#### EXERCISE BRIEF
Every line in the data below from the one containing "O -3.059 -7.727 -7.675" down to the one containing "Lu -2.749 -16.725 -5.855", both included, must be retyped exactly; no other line is to appear.

[Stored data]
******
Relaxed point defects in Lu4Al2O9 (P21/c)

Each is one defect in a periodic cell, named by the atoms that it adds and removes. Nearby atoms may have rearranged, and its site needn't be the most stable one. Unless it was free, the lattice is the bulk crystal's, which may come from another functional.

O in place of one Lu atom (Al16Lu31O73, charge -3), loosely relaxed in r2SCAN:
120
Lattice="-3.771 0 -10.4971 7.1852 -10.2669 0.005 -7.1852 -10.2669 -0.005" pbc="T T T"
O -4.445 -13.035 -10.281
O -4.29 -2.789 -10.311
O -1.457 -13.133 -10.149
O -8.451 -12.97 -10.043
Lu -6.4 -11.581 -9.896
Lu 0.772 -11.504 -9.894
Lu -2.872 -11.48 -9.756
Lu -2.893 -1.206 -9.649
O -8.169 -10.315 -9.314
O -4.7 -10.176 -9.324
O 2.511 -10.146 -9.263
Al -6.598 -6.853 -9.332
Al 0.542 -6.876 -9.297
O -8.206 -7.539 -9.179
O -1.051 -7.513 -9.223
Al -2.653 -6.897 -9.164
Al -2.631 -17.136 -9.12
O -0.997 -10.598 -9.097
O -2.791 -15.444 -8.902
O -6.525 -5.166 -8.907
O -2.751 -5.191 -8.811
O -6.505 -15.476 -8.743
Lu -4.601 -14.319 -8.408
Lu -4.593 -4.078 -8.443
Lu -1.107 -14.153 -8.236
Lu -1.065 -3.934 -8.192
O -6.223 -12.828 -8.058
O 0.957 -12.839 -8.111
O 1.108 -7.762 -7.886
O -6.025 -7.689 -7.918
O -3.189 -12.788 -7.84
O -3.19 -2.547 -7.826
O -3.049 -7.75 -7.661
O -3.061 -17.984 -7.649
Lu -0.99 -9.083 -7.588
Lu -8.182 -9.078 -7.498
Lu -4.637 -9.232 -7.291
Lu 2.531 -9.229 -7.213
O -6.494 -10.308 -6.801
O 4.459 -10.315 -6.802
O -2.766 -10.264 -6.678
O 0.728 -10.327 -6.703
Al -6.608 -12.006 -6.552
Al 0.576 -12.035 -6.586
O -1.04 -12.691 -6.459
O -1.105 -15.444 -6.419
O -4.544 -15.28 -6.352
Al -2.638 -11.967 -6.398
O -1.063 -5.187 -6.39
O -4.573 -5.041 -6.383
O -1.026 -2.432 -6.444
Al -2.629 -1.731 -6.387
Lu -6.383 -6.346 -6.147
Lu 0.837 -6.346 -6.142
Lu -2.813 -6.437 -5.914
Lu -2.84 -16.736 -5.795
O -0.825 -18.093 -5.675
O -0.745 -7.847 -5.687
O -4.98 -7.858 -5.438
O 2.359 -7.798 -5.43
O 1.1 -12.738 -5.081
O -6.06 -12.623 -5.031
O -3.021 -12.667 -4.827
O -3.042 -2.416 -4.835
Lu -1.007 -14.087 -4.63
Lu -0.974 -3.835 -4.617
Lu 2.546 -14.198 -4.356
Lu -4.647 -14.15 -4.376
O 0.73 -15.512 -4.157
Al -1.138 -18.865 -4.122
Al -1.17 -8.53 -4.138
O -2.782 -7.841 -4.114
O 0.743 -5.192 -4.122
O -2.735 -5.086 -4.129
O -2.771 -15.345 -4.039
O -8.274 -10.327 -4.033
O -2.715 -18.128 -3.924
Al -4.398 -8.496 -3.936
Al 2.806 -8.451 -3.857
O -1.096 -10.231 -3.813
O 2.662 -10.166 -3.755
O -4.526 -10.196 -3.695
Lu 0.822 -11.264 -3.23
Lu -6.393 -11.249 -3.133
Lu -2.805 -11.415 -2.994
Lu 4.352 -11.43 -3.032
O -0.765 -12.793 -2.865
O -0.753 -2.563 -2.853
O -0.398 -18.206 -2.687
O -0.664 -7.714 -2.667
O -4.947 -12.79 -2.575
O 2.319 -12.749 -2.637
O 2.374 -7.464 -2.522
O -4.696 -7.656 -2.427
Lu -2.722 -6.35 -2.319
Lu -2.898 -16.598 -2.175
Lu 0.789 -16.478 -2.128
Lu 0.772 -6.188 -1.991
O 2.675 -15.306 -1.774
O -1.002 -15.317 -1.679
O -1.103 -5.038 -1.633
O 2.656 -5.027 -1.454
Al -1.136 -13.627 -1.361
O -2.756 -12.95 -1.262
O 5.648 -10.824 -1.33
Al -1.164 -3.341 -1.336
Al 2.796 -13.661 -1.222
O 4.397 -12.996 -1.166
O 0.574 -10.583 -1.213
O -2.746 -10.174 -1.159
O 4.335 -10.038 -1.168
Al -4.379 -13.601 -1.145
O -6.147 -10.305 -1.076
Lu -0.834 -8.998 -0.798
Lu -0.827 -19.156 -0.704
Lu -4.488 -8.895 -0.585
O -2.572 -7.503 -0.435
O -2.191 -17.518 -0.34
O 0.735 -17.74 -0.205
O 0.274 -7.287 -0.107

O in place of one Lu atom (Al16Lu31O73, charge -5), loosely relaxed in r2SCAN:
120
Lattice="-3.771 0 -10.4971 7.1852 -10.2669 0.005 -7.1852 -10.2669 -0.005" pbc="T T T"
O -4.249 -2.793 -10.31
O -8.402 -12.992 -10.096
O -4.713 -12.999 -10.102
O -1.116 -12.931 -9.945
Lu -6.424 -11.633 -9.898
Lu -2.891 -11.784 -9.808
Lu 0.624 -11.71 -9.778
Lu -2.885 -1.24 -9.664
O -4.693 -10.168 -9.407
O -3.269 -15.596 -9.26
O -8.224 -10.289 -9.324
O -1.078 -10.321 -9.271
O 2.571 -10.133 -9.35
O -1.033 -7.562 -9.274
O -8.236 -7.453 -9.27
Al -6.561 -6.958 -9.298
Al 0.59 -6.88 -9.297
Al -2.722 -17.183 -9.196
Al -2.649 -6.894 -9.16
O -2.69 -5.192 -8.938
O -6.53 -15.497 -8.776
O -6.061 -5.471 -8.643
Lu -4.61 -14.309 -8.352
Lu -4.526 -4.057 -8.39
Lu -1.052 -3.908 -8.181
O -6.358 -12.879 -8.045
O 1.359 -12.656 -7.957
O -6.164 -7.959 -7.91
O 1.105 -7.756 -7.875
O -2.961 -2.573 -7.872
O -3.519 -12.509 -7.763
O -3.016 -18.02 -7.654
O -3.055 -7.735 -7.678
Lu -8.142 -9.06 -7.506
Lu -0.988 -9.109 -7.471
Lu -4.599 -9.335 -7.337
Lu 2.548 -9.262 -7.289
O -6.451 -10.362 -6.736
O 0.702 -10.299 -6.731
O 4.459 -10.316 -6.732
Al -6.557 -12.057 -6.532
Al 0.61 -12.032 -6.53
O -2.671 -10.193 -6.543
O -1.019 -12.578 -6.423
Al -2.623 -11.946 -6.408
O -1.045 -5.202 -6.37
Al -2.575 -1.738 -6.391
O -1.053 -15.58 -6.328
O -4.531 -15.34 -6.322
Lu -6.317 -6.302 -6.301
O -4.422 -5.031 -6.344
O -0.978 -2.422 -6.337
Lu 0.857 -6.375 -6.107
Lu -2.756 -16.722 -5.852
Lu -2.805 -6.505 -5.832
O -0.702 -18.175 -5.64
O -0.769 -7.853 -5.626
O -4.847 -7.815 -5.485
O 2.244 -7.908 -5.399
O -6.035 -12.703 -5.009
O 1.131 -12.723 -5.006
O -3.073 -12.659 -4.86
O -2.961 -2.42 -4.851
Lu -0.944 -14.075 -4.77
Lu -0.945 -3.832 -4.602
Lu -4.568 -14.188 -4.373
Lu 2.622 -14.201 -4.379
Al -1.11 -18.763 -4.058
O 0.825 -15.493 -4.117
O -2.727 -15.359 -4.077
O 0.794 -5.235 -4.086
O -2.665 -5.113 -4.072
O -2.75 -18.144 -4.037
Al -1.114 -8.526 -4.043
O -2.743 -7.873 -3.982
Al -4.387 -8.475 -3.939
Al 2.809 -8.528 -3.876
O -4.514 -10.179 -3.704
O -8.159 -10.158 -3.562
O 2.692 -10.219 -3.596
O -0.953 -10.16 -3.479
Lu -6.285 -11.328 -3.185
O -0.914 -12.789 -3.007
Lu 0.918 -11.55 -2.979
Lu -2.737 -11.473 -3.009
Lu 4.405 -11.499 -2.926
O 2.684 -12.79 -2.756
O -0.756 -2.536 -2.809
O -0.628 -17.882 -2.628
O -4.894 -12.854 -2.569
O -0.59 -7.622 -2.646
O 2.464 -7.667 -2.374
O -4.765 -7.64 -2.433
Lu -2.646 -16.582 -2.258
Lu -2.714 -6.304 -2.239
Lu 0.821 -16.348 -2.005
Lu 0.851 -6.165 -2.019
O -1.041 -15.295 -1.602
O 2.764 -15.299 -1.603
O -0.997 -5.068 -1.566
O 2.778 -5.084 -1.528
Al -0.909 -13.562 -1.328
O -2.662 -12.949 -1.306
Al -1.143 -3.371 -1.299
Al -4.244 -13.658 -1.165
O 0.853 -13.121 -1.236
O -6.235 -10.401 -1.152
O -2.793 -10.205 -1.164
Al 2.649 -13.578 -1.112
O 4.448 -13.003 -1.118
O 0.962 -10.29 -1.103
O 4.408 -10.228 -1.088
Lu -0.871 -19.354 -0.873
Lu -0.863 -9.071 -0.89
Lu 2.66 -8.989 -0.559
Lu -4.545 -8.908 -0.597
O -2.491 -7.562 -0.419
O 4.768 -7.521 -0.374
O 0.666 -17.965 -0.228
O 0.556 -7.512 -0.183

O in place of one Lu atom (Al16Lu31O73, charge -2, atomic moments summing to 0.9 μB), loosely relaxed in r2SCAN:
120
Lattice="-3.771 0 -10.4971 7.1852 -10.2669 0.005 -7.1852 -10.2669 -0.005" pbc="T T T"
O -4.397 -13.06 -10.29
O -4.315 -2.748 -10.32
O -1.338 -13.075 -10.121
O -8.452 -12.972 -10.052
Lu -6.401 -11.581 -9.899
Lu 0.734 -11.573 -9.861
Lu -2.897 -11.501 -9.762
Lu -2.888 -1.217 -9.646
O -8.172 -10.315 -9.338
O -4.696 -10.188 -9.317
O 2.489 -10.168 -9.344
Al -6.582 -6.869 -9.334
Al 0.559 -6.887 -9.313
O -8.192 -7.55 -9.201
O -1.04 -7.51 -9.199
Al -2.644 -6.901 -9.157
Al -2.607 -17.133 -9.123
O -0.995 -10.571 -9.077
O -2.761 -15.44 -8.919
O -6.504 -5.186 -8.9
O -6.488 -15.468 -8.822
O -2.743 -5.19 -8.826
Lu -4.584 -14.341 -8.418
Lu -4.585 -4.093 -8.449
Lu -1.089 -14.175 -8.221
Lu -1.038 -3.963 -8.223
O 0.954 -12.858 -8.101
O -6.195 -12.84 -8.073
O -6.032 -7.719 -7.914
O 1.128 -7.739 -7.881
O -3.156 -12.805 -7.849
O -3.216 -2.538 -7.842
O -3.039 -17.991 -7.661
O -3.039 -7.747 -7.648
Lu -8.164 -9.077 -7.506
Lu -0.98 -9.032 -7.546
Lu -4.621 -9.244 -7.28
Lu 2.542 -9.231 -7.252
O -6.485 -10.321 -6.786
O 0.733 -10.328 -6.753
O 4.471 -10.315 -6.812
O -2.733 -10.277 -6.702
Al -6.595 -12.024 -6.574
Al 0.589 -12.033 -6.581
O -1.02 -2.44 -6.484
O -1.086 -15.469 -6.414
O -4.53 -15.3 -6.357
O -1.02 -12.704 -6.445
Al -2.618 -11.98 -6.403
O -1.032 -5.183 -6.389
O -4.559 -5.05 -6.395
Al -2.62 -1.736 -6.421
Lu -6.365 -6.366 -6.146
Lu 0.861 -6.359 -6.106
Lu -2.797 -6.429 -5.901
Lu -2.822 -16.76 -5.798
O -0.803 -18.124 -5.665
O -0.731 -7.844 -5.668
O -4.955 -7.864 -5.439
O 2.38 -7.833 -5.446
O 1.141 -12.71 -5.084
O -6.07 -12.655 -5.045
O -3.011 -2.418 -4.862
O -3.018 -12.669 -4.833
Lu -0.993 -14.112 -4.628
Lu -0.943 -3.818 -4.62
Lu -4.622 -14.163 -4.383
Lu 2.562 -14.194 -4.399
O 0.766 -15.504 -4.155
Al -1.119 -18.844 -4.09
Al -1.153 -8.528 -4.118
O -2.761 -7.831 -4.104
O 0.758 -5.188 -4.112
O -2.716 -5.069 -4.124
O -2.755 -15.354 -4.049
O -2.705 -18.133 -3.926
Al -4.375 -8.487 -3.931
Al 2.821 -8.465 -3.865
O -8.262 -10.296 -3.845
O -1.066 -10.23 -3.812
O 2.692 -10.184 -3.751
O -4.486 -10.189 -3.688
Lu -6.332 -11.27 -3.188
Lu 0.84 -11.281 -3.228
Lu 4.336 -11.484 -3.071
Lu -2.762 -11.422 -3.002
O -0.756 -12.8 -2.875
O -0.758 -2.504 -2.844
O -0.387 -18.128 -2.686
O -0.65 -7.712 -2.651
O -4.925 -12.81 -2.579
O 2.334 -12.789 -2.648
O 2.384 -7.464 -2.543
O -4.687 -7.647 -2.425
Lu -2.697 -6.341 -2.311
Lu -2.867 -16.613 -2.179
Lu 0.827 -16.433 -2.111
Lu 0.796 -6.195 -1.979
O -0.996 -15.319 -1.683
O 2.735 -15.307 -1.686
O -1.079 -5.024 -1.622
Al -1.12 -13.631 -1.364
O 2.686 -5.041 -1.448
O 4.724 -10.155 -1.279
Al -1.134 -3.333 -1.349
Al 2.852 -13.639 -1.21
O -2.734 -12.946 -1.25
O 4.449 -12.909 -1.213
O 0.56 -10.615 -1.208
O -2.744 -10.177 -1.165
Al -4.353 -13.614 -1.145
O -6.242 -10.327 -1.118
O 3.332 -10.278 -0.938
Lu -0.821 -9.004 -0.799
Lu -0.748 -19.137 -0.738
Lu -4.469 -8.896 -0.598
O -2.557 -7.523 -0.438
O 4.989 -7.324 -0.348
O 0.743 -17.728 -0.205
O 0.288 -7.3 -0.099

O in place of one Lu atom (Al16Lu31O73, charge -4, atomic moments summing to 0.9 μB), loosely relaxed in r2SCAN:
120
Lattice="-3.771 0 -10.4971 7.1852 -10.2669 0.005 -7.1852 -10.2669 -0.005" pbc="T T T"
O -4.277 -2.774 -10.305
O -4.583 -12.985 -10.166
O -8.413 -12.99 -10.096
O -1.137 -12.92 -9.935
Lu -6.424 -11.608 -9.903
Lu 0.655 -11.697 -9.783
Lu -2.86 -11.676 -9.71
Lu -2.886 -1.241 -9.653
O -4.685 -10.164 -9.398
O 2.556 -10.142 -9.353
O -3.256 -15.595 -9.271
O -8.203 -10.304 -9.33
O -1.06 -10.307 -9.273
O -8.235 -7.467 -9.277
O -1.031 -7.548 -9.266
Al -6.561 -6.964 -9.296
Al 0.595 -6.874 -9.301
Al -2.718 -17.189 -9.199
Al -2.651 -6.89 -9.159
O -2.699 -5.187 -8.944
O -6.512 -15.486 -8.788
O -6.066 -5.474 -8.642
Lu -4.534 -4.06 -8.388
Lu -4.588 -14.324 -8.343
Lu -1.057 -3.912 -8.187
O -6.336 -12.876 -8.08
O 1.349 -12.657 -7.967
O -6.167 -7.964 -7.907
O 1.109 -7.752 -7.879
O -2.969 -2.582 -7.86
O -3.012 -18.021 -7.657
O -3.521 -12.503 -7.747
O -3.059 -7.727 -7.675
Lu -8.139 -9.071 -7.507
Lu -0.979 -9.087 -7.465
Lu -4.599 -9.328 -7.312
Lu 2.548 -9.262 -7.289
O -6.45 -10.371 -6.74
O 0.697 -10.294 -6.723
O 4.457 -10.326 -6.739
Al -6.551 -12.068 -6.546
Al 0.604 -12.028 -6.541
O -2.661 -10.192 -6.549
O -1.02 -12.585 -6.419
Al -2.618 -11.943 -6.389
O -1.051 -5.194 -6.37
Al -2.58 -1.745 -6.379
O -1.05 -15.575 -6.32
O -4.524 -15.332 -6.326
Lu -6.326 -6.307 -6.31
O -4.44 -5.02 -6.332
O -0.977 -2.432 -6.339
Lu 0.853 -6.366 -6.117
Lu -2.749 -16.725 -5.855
******
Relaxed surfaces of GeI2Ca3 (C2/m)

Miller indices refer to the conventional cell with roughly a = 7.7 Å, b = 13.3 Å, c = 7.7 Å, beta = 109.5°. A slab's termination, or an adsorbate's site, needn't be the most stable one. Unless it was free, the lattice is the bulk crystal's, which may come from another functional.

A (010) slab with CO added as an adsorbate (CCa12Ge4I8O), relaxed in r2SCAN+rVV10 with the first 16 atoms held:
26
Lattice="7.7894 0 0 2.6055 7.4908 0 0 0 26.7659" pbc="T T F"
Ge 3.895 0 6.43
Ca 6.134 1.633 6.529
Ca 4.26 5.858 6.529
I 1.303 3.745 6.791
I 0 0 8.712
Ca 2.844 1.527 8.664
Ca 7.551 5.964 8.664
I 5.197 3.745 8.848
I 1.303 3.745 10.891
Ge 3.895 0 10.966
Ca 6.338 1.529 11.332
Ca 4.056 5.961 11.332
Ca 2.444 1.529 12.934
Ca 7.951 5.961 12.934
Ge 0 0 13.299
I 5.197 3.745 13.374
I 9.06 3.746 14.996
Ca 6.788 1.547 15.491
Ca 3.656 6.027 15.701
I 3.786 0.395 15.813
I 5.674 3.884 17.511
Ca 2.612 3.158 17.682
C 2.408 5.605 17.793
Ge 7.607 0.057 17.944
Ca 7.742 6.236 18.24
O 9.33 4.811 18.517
******
#### SOLUTION FOR THIS EXERCISE
O -3.059 -7.727 -7.675
Lu -8.139 -9.071 -7.507
Lu -0.979 -9.087 -7.465
Lu -4.599 -9.328 -7.312
Lu 2.548 -9.262 -7.289
O -6.45 -10.371 -6.74
O 0.697 -10.294 -6.723
O 4.457 -10.326 -6.739
Al -6.551 -12.068 -6.546
Al 0.604 -12.028 -6.541
O -2.661 -10.192 -6.549
O -1.02 -12.585 -6.419
Al -2.618 -11.943 -6.389
O -1.051 -5.194 -6.37
Al -2.58 -1.745 -6.379
O -1.05 -15.575 -6.32
O -4.524 -15.332 -6.326
Lu -6.326 -6.307 -6.31
O -4.44 -5.02 -6.332
O -0.977 -2.432 -6.339
Lu 0.853 -6.366 -6.117
Lu -2.749 -16.725 -5.855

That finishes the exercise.